▸ Exercise: Print exactly the lines below between the line holding "A: The maximum e31,f is 0.317 C m⁻²." and the line holding "A: The maximum e31,f is 0.60 C m⁻².", inclusive, and nothing more.

▸ Data supplied:
# Predictions of a model fitted to DFT for real and hypothetical materials

At the ML-r2SCAN level, Cu6NiPdY8 (space group P2) shows a ρλ product along the best axis of 13.7 ×10⁻¹⁶ Ω m².

According to ML-r2SCAN, Ga3HfNO5 (space group Pmm2) has a longitudinal wave speed cL of 6.26 km s⁻¹.

At the ML-r2SCAN level, Hf2IrAl3 (space group P63/mmc) shows a sound velocity vT (shear mode) of 3.16 km s⁻¹.

According to ML-r2SCAN, Fe6Ga2Pd9Zr2 (space group P-6m2) has a cohesive energy of 4.68 eV/atom.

Task: estimate the ML-r2SCAN+U and HSE06 result for TbCuO4 (I4122).
Answer: maximum e31,f 0.080 C m⁻²

Task: estimate the ML-r²SCAN result for Rb2HgSnSe4 (I-42m).
Answer: maximum e31,f 0.163 C m⁻²

Q: What does ML-r²SCAN give for Sr3Al2SiO8 (C222_1)?
A: The maximum e31,f is 0.40 C m⁻².

Task: estimate the ML-r2SCAN+rVV10 and r2SCAN result for titanyl nitrate (TiO(NO3)2) (Cmc2_1).
Answer: maximum e31,f 0.280 C m⁻²

Task: estimate the ML-r²SCAN result for Al2CdGeAs2S2 (C2).
Answer: maximum e31,f 0.212 C m⁻²

Q: What does ML-r²SCAN give for Pb2TiO(SeO3)2BrF (P1)?
A: The maximum e31,f is 0.85 C m⁻².

Task: estimate the ML-r2SCAN+rVV10 and r2SCAN result for Ca2ScAlS5 (Cmc2_1).
Answer: maximum e31,f 0.350 C m⁻²

Q: What does ML-r2SCAN+rVV10 and r2SCAN give for Hg12Se7SCl8 (P1)?
A: The maximum e31,f is 0.317 C m⁻².

Q: What does ML-r2SCAN+rVV10 and r2SCAN give for lithium thiogallate (LiGaS2) (I-42d)?
A: The maximum e31,f is 0.211 C m⁻².

Q: What does ML-r²SCAN give for SrAgTlF6 (P4_2nm)?
A: The maximum e31,f is 0.080 C m⁻².

Q: What does ML-r2SCAN+U and HSE06 give for ScAl2Si2PW2O14 (P1)?
A: The maximum e31,f is 0.60 C m⁻².

Task: estimate the ML-r2SCAN+rVV10 and r2SCAN result for Cd7Hg3Se9S (Fmm2).
Answer: maximum e31,f 0.353 C m⁻²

the Ca-Pt-Au compound Ca2Pt2Au (Immm, orthorhombic) was studied in ML-r2SCAN meta-GGA, where its interband ε2 at 2 eV equals 11.4.

Within ML-r2SCAN+rVV10, the cesium rubidium tungsten sulfide CsRbWS4 (P2_1/m, monoclinic) is found to have a transverse sound velocity of 1.45 km s⁻¹.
Properties predicted by machine learning for materials that may not exist (not calculations)

ML-r2SCAN+rVV10 gives the TaS2–ZrS2 monolayer interface a Wad (unrelaxed) of 0.3 J/m^2. ML-r2SCAN+rVV10 gives the Hf(0001)–InSe monolayer interface a Wad (unrelaxed) of 4.6 J/m^2. ML-r2SCAN+rVV10 predicts that the TaN(100)–MoS2 monolayer interface has a Wad (unrelaxed) of 1.6 J/m^2. ML-r2SCAN+rVV10 predicts that the TiTe2–α-In2Se3 monolayer (octahedral In down) interface has a Wad (unrelaxed) of 0.3 J/m^2. ML-r2SCAN+rVV10 gives monolayer MoS2 on Zn(0001) a Wad (unrelaxed) of 0.5 J/m^2. ML-r2SCAN+rVV10 predicts that the HfTe2–HfSe2 monolayer interface has a Wad (unrelaxed) of 0.2 J/m^2. ML-r2SCAN+rVV10 predicts that monolayer MoSe2 on RuO2(110) has a Wad (unrelaxed) of 0.4 J/m^2. ML-r2SCAN+rVV10 predicts that the Pt3Sn(111)–GaTe monolayer interface has a Wad (unrelaxed) of 0.9 J/m^2. ML-r2SCAN+rVV10 gives the Ta(111)–ZrS2 monolayer interface a Wad (unrelaxed) of 3.0 J/m^2. ML-r2SCAN+rVV10 gives monolayer ZrS2 on Hf(0001) a Wad (unrelaxed) of 3.2 J/m^2. ML-r2SCAN+rVV10 predicts that the Mo(111)–WSe2 monolayer interface has a Wad (unrelaxed) of 1.3 J/m^2. ML-r2SCAN+rVV10 predicts that the Pd(111)–GaSe monolayer interface has a Wad (unrelaxed) of 1.1 J/m^2.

▸ Written response:
A: The maximum e31,f is 0.317 C m⁻².

Q: What does ML-r2SCAN+rVV10 and r2SCAN give for lithium thiogallate (LiGaS2) (I-42d)?
A: The maximum e31,f is 0.211 C m⁻².

Q: What does ML-r²SCAN give for SrAgTlF6 (P4_2nm)?
A: The maximum e31,f is 0.080 C m⁻².

Q: What does ML-r2SCAN+U and HSE06 give for ScAl2Si2PW2O14 (P1)?
A: The maximum e31,f is 0.60 C m⁻².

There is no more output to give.